▶ Activity:
Search for the word "functional" in the entries. Each line that holds it should be copied.

*** Opening Data records ***

Calculated properties

[LDA (VWN)] AlCuMgS₄Zn (I4̄, #82) (remark: doubtful: it includes the strain energy of another functional's geometry): mixing energy relative to CuZn₂AlS₄ and CuMg₂AlS₄ in the I4̄2m structure = 1.490 meV/atom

Calculated properties

diffusion of the Si self-interstitial along the coherent interface of C54 TiSi2(001) with O-terminated α-quartz SiO2(0001), surface cells 1:1, twist θ = 0.1°, ε(SiO2) = -2.9% and -3.4%, a < b < c
functional: GGA-PBEsol
remark: the same calculation in r2SCAN missed its lab check; an idealized interface; metastable, as the host can rebuild around the defect
segregation energy relative to the same defect in bulk TiSi2 (negative = favourable): -1.63 eV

*** Closing Data records ***

▶ Task answer:
[LDA (VWN)] AlCuMgS₄Zn (I4̄, #82) (remark: doubtful: it includes the strain energy of another functional's geometry): mixing energy relative to CuZn₂AlS₄ and CuMg₂AlS₄ in the I4̄2m structure = 1.490 meV/atom
functional: GGA-PBEsol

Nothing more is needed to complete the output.